▸ What the task requires: Below are entries. Reproduce exactly the lines between the line holding "Al 8.127 4.223 11.625" and the line holding "Al 8.181 4.21 14.311", inclusive, and only those.

---*---

Relaxed structures from a DFT study of TiHCpCl2 adsorbed on Al-terminated γ-TiAl(110)

They can include metastable forms and reference structures, such as a clean host or a free molecule. Learned potentials proposed many of the starting structures, and made any amorphous part.

A slab (Al48C5Cl2H6Ti37, net moment 0.6 μB), relaxed in rev-vdW-DF2 with the first 48 atoms held:
98
Lattice="12.1905 0 0 -4.0635 11.2331 0 0 0 27.5" pbc="T T F"
Al 0 1.404 6
Al 4.064 1.404 6
Al 8.127 1.404 6
Al 0 4.212 6
Al 4.064 4.212 6
Al 8.127 4.212 6
Al 0 7.021 6
Al 4.064 7.021 6
Al 8.127 7.021 6
Al 0 9.829 6
Al 4.064 9.829 6
Al 8.127 9.829 6
Ti 2.032 0 7.404
Ti 6.095 0 7.404
Ti 10.159 0 7.404
Ti 2.032 2.808 7.404
Ti 6.095 2.808 7.404
Ti 10.159 2.808 7.404
Ti -2.032 5.617 7.404
Ti 2.032 5.617 7.404
Ti 6.095 5.617 7.404
Ti -2.032 8.425 7.404
Ti 2.032 8.425 7.404
Ti 6.095 8.425 7.404
Al 0 1.404 8.808
Al 4.064 1.404 8.808
Al 8.127 1.404 8.808
Al 0 4.212 8.808
Al 4.064 4.212 8.808
Al 8.127 4.212 8.808
Al 0 7.021 8.808
Al 4.064 7.021 8.808
Al 8.127 7.021 8.808
Al 0 9.829 8.808
Al 4.064 9.829 8.808
Al 8.127 9.829 8.808
Ti 2.032 0 10.212
Ti 6.095 0 10.212
Ti 10.159 0 10.212
Ti 2.032 2.808 10.212
Ti 6.095 2.808 10.212
Ti 10.159 2.808 10.212
Ti -2.032 5.617 10.212
Ti 2.032 5.617 10.212
Ti 6.095 5.617 10.212
Ti -2.032 8.425 10.212
Ti 2.032 8.425 10.212
Ti 6.095 8.425 10.212
Al -0.013 1.426 11.624
Al 4.077 1.377 11.65
Al 8.124 1.399 11.629
Al 0.004 4.224 11.64
Al 4.06 4.191 11.638
Al 8.124 4.212 11.618
Al 0.01 7.044 11.649
Al 4.06 7.009 11.622
Al 8.121 7.013 11.623
Al 4.072 9.831 11.623
Al 8.108 9.826 11.614
Al 0.014 9.838 11.65
Ti 1.911 0.005 13.04
Ti 10.157 0.015 13.015
Ti 10.133 2.825 13.042
Ti -2.035 5.641 13.041
Ti 6.091 5.581 13.019
Ti 6.083 8.404 13.009
Ti 2.027 2.787 13.072
Ti 6.112 2.76 13.056
Ti 2.038 5.632 13.061
Ti -2.104 8.445 13.053
Ti 2.101 8.457 13.103
Ti 2.14 11.194 13.175
Al 8.134 4.238 14.329
Al 4.114 6.978 14.342
Al 8.089 7.017 14.35
Al -0.104 9.843 14.332
Al -0.054 1.421 14.375
Al 4.049 1.369 14.354
Al -0.013 4.229 14.36
Al 4.075 4.184 14.364
Al -0.008 7.064 14.351
Al 8.058 9.826 14.377
Al 8.221 1.421 14.506
H 2.438 9.845 14.483
Al 4.343 9.807 14.561
Ti 1.954 11.151 16.128
H -0.935 9.798 16.607
Cl 7.691 1.696 16.747
H 3.166 1.25 16.817
Cl 3.943 9.663 16.805
C -0.135 10.383 17.064
C 3.928 0.576 17.207
C 0.94 9.866 17.831
H 1.216 8.819 17.919
C 4.988 0.923 18.072
H 5.267 1.934 18.358
C 1.599 10.967 18.447
H 2.486 10.911 19.073

A slab (Al48C5Cl2H6Ti37, net moment 0.7 μB), relaxed in rev-vdW-DF2 with the first 48 atoms held:
98
Lattice="12.1905 0 0 -4.0635 11.2331 0 0 0 27.5" pbc="T T F"
Al 0 1.404 6
Al 4.064 1.404 6
Al 8.127 1.404 6
Al 0 4.212 6
Al 4.064 4.212 6
Al 8.127 4.212 6
Al 0 7.021 6
Al 4.064 7.021 6
Al 8.127 7.021 6
Al 0 9.829 6
Al 4.064 9.829 6
Al 8.127 9.829 6
Ti 2.032 0 7.404
Ti 6.095 0 7.404
Ti 10.159 0 7.404
Ti 2.032 2.808 7.404
Ti 6.095 2.808 7.404
Ti 10.159 2.808 7.404
Ti -2.032 5.617 7.404
Ti 2.032 5.617 7.404
Ti 6.095 5.617 7.404
Ti -2.032 8.425 7.404
Ti 2.032 8.425 7.404
Ti 6.095 8.425 7.404
Al 0 1.404 8.808
Al 4.064 1.404 8.808
Al 8.127 1.404 8.808
Al 0 4.212 8.808
Al 4.064 4.212 8.808
Al 8.127 4.212 8.808
Al 0 7.021 8.808
Al 4.064 7.021 8.808
Al 8.127 7.021 8.808
Al 0 9.829 8.808
Al 4.064 9.829 8.808
Al 8.127 9.829 8.808
Ti 2.032 0 10.212
Ti 6.095 0 10.212
Ti 10.159 0 10.212
Ti 2.032 2.808 10.212
Ti 6.095 2.808 10.212
Ti 10.159 2.808 10.212
Ti -2.032 5.617 10.212
Ti 2.032 5.617 10.212
Ti 6.095 5.617 10.212
Ti -2.032 8.425 10.212
Ti 2.032 8.425 10.212
Ti 6.095 8.425 10.212
Al -0.006 1.376 11.632
Al 4.078 1.434 11.646
Al 8.119 1.421 11.637
Al -0.008 4.207 11.616
Al 8.135 4.209 11.646
Al -0.001 7.026 11.616
Al 4.059 7.009 11.628
Al 8.132 7.027 11.629
Al 0.009 9.846 11.617
Al 4.057 9.825 11.622
Al 8.124 9.831 11.645
Al 4.064 4.206 11.659
Ti 6.105 0.049 13.035
Ti 1.954 2.786 13.038
Ti 10.199 2.779 13.026
Ti -2.007 5.63 13.027
Ti 1.978 5.605 13.029
Ti 2.012 8.429 13.008
Ti -1.995 8.451 13.025
Ti 2.09 0.023 13.073
Ti 6.123 2.857 13.149
Ti 6.117 5.61 13.058
Ti 6.078 8.402 13.056
Ti 6.027 11.225 13.071
Al 0.002 7.027 14.345
Al 3.997 7 14.315
Al 8.192 7.046 14.324
Al 0.032 9.832 14.342
Al 4.033 9.795 14.343
Al 8.13 9.833 14.347
Al -0.018 1.368 14.379
Al -0.018 4.204 14.367
Al 3.911 4.209 14.395
Al 8.333 4.214 14.428
Al 4.027 1.442 14.522
Al 8.177 1.41 14.533
H 6.362 4.199 14.503
Ti 6.107 3.04 16.124
H 6.08 6.103 16.138
Cl 4.404 1.29 16.787
Cl 7.785 1.251 16.79
C 6.1 5.29 16.859
H 8.299 4.987 17.203
H 3.924 4.928 17.27
C 4.965 4.66 17.437
C 7.272 4.682 17.392
C 6.851 3.699 18.33
C 5.442 3.686 18.359
H 7.504 3.05 18.905
H 4.826 3.023 18.958

A slab (Al48C5Cl2H6Ti37), relaxed in rev-vdW-DF2 with the first 48 atoms held:
98
Lattice="12.1905 0 0 -4.0635 11.2331 0 0 0 27.5" pbc="T T F"
Al 0 1.404 6
Al 4.064 1.404 6
Al 8.127 1.404 6
Al 0 4.212 6
Al 4.064 4.212 6
Al 8.127 4.212 6
Al 0 7.021 6
Al 4.064 7.021 6
Al 8.127 7.021 6
Al 0 9.829 6
Al 4.064 9.829 6
Al 8.127 9.829 6
Ti 2.032 0 7.404
Ti 6.095 0 7.404
Ti 10.159 0 7.404
Ti 2.032 2.808 7.404
Ti 6.095 2.808 7.404
Ti 10.159 2.808 7.404
Ti -2.032 5.617 7.404
Ti 2.032 5.617 7.404
Ti 6.095 5.617 7.404
Ti -2.032 8.425 7.404
Ti 2.032 8.425 7.404
Ti 6.095 8.425 7.404
Al 0 1.404 8.808
Al 4.064 1.404 8.808
Al 8.127 1.404 8.808
Al 0 4.212 8.808
Al 4.064 4.212 8.808
Al 8.127 4.212 8.808
Al 0 7.021 8.808
Al 4.064 7.021 8.808
Al 8.127 7.021 8.808
Al 0 9.829 8.808
Al 4.064 9.829 8.808
Al 8.127 9.829 8.808
Ti 2.032 0 10.212
Ti 6.095 0 10.212
Ti 10.159 0 10.212
Ti 2.032 2.808 10.212
Ti 6.095 2.808 10.212
Ti 10.159 2.808 10.212
Ti -2.032 5.617 10.212
Ti 2.032 5.617 10.212
Ti 6.095 5.617 10.212
Ti -2.032 8.425 10.212
Ti 2.032 8.425 10.212
Ti 6.095 8.425 10.212
Al -0.004 1.396 11.613
Al 4.065 1.392 11.648
Al 8.132 1.407 11.622
Al 0.001 4.216 11.622
Al 4.062 4.202 11.633
Al 8.127 4.223 11.625
Al 0.004 7.029 11.628
Al 4.063 7.017 11.639
Al 0.002 9.849 11.644
Al 4.074 9.815 11.633
Al 8.11 9.801 11.646
Al 8.118 7.026 11.653
Ti 2.002 2.782 13.03
Ti 6.113 2.805 13.05
Ti 10.177 2.816 13
Ti -2.007 5.641 13.047
Ti 2.019 5.61 13.033
Ti 2.01 8.444 13.033
Ti 6.086 11.21 13.002
Ti 6.075 5.615 13.076
Ti -1.988 8.441 13.062
Ti 6.058 8.379 13.128
Ti -2.109 11.205 13.088
Ti 2.108 11.226 13.077
Al -0.039 1.417 14.336
Al 4.06 1.384 14.349
Al -0.003 4.216 14.347
Al 4.019 4.175 14.335
Al 8.181 4.21 14.311
Al 8.176 1.424 14.35
Al 0.03 7.031 14.383
Al 3.986 6.983 14.438
Al 8.154 7.017 14.395
Al 0.021 9.854 14.385
Al 4.083 9.835 14.549
Al 8.111 9.8 14.529
H 4.297 7.323 16.078
Ti 5.962 7.973 16.186
H 6.266 4.932 16.343
Cl 7.56 10.061 16.707
H 8.545 6.294 16.939
Cl 4.281 9.771 16.852
C 6.35 5.788 17.009
C 7.538 6.535 17.277
H 4.278 5.975 17.823
C 5.3 6.34 17.783
C 7.208 7.533 18.229
C 5.829 7.435 18.519
H 7.894 8.264 18.643
H 5.268 8.088 19.183

A slab (Al48C5Cl2H6Ti37, net moment 0.7 μB), relaxed in rev-vdW-DF2 with the first 48 atoms held:
98
Lattice="12.1905 0 0 -4.0635 11.2331 0 0 0 27.5" pbc="T T F"
Al 0 1.404 6
Al 4.064 1.404 6
Al 8.127 1.404 6
Al 0 4.212 6
Al 4.064 4.212 6
Al 8.127 4.212 6
Al 0 7.021 6
Al 4.064 7.021 6
Al 8.127 7.021 6
Al 0 9.829 6
Al 4.064 9.829 6
Al 8.127 9.829 6
Ti 2.032 0 7.404
Ti 6.095 0 7.404
Ti 10.159 0 7.404
Ti 2.032 2.808 7.404
Ti 6.095 2.808 7.404
Ti 10.159 2.808 7.404
Ti -2.032 5.617 7.404
Ti 2.032 5.617 7.404
Ti 6.095 5.617 7.404
Ti -2.032 8.425 7.404
Ti 2.032 8.425 7.404
Ti 6.095 8.425 7.404
Al 0 1.404 8.808
Al 4.064 1.404 8.808
Al 8.127 1.404 8.808
Al 0 4.212 8.808
Al 4.064 4.212 8.808
Al 8.127 4.212 8.808
Al 0 7.021 8.808
Al 4.064 7.021 8.808
Al 8.127 7.021 8.808
Al 0 9.829 8.808
Al 4.064 9.829 8.808
Al 8.127 9.829 8.808
Ti 2.032 0 10.212
Ti 6.095 0 10.212
Ti 10.159 0 10.212
Ti 2.032 2.808 10.212
Ti 6.095 2.808 10.212
Ti 10.159 2.808 10.212
Ti -2.032 5.617 10.212
Ti 2.032 5.617 10.212
Ti 6.095 5.617 10.212
Ti -2.032 8.425 10.212
Ti 2.032 8.425 10.212
Ti 6.095 8.425 10.212
Al 0.001 1.432 11.632
Al 4.072 1.382 11.643
Al 8.115 1.381 11.64
Al 0.004 4.212 11.645
Al 4.068 4.211 11.624
Al 8.12 4.199 11.617
Al -0.003 7.02 11.63
Al 4.067 7.026 11.625
Al 8.127 7.016 11.617
Al 8.126 9.834 11.616
Al -0.002 9.834 11.654
Al 4.068 9.834 11.651
Ti 1.968 0.024 13.029
Ti 10.21 0.026 13.034
Ti 6.092 2.759 13.036
Ti 6.113 5.604 13.007
Ti 10.129 5.602 13.027
Ti -2.07 8.422 13.03
Ti 6.13 8.426 13.026
Ti 2.091 2.807 13.076
Ti 10.104 2.796 13.068
Ti 2.043 5.637 13.056
Ti 2.03 8.431 13.057
Ti 2.034 11.186 13.146
Al -0.004 4.213 14.35
Al 4.094 4.237 14.342
Al 8.101 4.217 14.34
Al -0.057 7.014 14.32
Al 4.132 7.023 14.319
Al 8.117 7.015 14.344
Al 0 1.438 14.38
Al -0.16 9.833 14.4
Al 4.256 9.829 14.423
Al 8.126 9.836 14.366
Al 4.02 1.381 14.521
Al 8.172 1.385 14.531
H 2.267 9.845 14.502
H 2.039 7.939 16.138
Ti 2.019 11.003 16.123
Cl 7.791 1.529 16.793
Cl 4.409 1.552 16.78
C 2.019 8.754 16.858
H -0.179 9.067 17.196
H 4.197 9.108 17.271
C 0.849 9.363 17.393
C 3.157 9.383 17.433
C 1.273 10.344 18.331
C 2.683 10.359 18.354
H 0.621 10.994 18.907
H 3.301 11.022 18.951

A slab (Al48C5Cl2H6Ti37), relaxed in rev-vdW-DF2 with the first 48 atoms held:
98
Lattice="12.1905 0 0 -4.0635 11.2331 0 0 0 27.5" pbc="T T F"
Al 0 1.404 6
Al 4.064 1.404 6
Al 8.127 1.404 6
Al 0 4.212 6
Al 4.064 4.212 6
Al 8.127 4.212 6
Al 0 7.021 6
Al 4.064 7.021 6
Al 8.127 7.021 6
Al 0 9.829 6
Al 4.064 9.829 6
Al 8.127 9.829 6
Ti 2.032 0 7.404
Ti 6.095 0 7.404
Ti 10.159 0 7.404
Ti 2.032 2.808 7.404
Ti 6.095 2.808 7.404
Ti 10.159 2.808 7.404
Ti -2.032 5.617 7.404
Ti 2.032 5.617 7.404
Ti 6.095 5.617 7.404
Ti -2.032 8.425 7.404
Ti 2.032 8.425 7.404
Ti 6.095 8.425 7.404
Al 0 1.404 8.808
Al 4.064 1.404 8.808
Al 8.127 1.404 8.808
Al 0 4.212 8.808
Al 4.064 4.212 8.808
Al 8.127 4.212 8.808
Al 0 7.021 8.808
Al 4.064 7.021 8.808
Al 8.127 7.021 8.808
Al 0 9.829 8.808
Al 4.064 9.829 8.808
Al 8.127 9.829 8.808
Ti 2.032 0 10.212
Ti 6.095 0 10.212
Ti 10.159 0 10.212
Ti 2.032 2.808 10.212
Ti 6.095 2.808 10.212
Ti 10.159 2.808 10.212
Ti -2.032 5.617 10.212
Ti 2.032 5.617 10.212
Ti 6.095 5.617 10.212
Ti -2.032 8.425 10.212
Ti 2.032 8.425 10.212
Ti 6.095 8.425 10.212
Al -0.013 1.4 11.618
Al 4.074 1.415 11.63
Al 8.123 1.408 11.633
Al -0.017 4.222 11.623
Al 8.135 4.207 11.62
Al 0.003 7.039 11.637
Al 8.126 7.023 11.61
Al 0.015 9.835 11.647
Al 4.057 9.82 11.63
Al 8.123 9.827 11.623
Al 4.075 4.209 11.67
Al 4.071 6.988 11.653
Ti 2.003 0.007 13.043
Ti 1.944 2.803 13.026
Ti 10.144 2.811 13.029
Ti 10.138 5.644 13.029
Ti -2.044 8.445 13.039
Ti 6.091 8.397 13.002
Ti 6.094 11.222 13.011
Ti 6.119 0.018 13.057
Ti 6.166 2.837 13.139
Ti 1.962 5.625 13.057
Ti 6.169 5.569 13.081
Ti 2.084 8.401 13.103
Al 4.036 1.4 14.285
Al 8.136 7.056 14.333
Al -0.039 1.399 14.356
Al 8.184 1.389 14.373
Al -0.056 4.221 14.375
Al 3.893 4.171 14.387
Al -0.023 7.041 14.373
Al 0.007 9.839 14.357
Al 4.096 9.832 14.355
Al 8.098 9.824 14.352
H 6.442 4.258 14.513
Al 4.126 6.96 14.501
Al 8.353 4.237 14.565
Ti 5.584 4.732 16.403
H 2.948 3.035 16.639
Cl 8.033 4.702 16.83
Cl 4.974 7.049 16.773
H 5.316 1.713 16.896
C 3.82 3.37 17.198
C 5.036 2.642 17.389
C 3.88 4.518 18.03
H 3.119 5.29 18.093
C 5.814 3.335 18.344
H 6.801 3.041 18.687
C 5.119 4.509 18.725
H 5.476 5.275 19.408

A slab (Al48C5Cl2H6Ti37, net moment 0.7 μB), relaxed in rev-vdW-DF2 with the first 48 atoms held:
98
Lattice="12.1905 0 0 -4.0635 11.2331 0 0 0 27.5" pbc="T T F"
Al 0 1.404 6
Al 4.064 1.404 6
Al 8.127 1.404 6
Al 0 4.212 6
Al 4.064 4.212 6
Al 8.127 4.212 6
Al 0 7.021 6
Al 4.064 7.021 6
Al 8.127 7.021 6
Al 0 9.829 6
Al 4.064 9.829 6
Al 8.127 9.829 6
Ti 2.032 0 7.404
Ti 6.095 0 7.404
Ti 10.159 0 7.404
Ti 2.032 2.808 7.404
Ti 6.095 2.808 7.404
Ti 10.159 2.808 7.404
Ti -2.032 5.617 7.404
Ti 2.032 5.617 7.404
Ti 6.095 5.617 7.404
Ti -2.032 8.425 7.404
Ti 2.032 8.425 7.404
Ti 6.095 8.425 7.404
Al 0 1.404 8.808
Al 4.064 1.404 8.808
Al 8.127 1.404 8.808
Al 0 4.212 8.808
Al 4.064 4.212 8.808
Al 8.127 4.212 8.808
Al 0 7.021 8.808
Al 4.064 7.021 8.808
Al 8.127 7.021 8.808
Al 0 9.829 8.808
Al 4.064 9.829 8.808
Al 8.127 9.829 8.808
Ti 2.032 0 10.212
Ti 6.095 0 10.212
Ti 10.159 0 10.212
Ti 2.032 2.808 10.212
Ti 6.095 2.808 10.212
Ti 10.159 2.808 10.212
Ti -2.032 5.617 10.212
Ti 2.032 5.617 10.212
Ti 6.095 5.617 10.212
Ti -2.032 8.425 10.212
Ti 2.032 8.425 10.212
Ti 6.095 8.425 10.212
Al -0.008 1.386 11.624
Al 4.059 1.408 11.64
Al 8.138 1.428 11.632
Al -0.006 4.216 11.628
Al 4.046 4.191 11.627
Al 0.01 7.021 11.623
Al 4.043 7.022 11.615
Al 0.002 9.841 11.623
Al 4.061 9.842 11.621
Al 8.128 9.801 11.648
Al 8.149 4.244 11.651
Al 8.14 7.012 11.652
Ti 6.122 0.041 13.028
Ti 1.972 2.785 13.049
Ti 10.184 2.844 13.048
Ti 2.023 5.598 13.014
Ti 5.972 5.612 13.043
Ti 2.025 8.451 13.009
Ti 6.077 11.224 13.039
Ti 6.113 2.85 13.069
Ti -1.958 8.393 13.104
Ti 6.014 8.404 13.052
Ti -2.04 11.201 13.054
Ti -1.917 5.662 13.175
Al -0.006 1.351 14.342
Al 4.056 1.416 14.346
Al 8.022 7.01 14.335
Al 8.102 9.777 14.347
Al 0.06 9.879 14.338
Al 8.148 1.435 14.365
Al 4.001 4.192 14.37
Al 8.131 4.253 14.356
Al 3.99 7.02 14.378
Al 4.036 9.84 14.358
Al 0.081 4.194 14.515
H -1.617 7.011 14.49
Al 0.289 7.047 14.563
Ti 10.076 5.745 16.131
H 7.159 7.043 16.565
Cl -0.476 3.931 16.751
Cl -0.088 7.19 16.807
H 7.274 4.37 16.878
C 7.982 6.5 17.034
C 8.014 5.082 17.243
C 9.044 7.077 17.779
H -2.896 8.134 17.82
C 9.077 4.802 18.128
C 9.723 6.022 18.449
H 9.38 3.813 18.462
H -1.585 6.126 19.074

---*---

▸ Response area:
Al 8.127 4.223 11.625
Al 0.004 7.029 11.628
Al 4.063 7.017 11.639
Al 0.002 9.849 11.644
Al 4.074 9.815 11.633
Al 8.11 9.801 11.646
Al 8.118 7.026 11.653
Ti 2.002 2.782 13.03
Ti 6.113 2.805 13.05
Ti 10.177 2.816 13
Ti -2.007 5.641 13.047
Ti 2.019 5.61 13.033
Ti 2.01 8.444 13.033
Ti 6.086 11.21 13.002
Ti 6.075 5.615 13.076
Ti -1.988 8.441 13.062
Ti 6.058 8.379 13.128
Ti -2.109 11.205 13.088
Ti 2.108 11.226 13.077
Al -0.039 1.417 14.336
Al 4.06 1.384 14.349
Al -0.003 4.216 14.347
Al 4.019 4.175 14.335
Al 8.181 4.21 14.311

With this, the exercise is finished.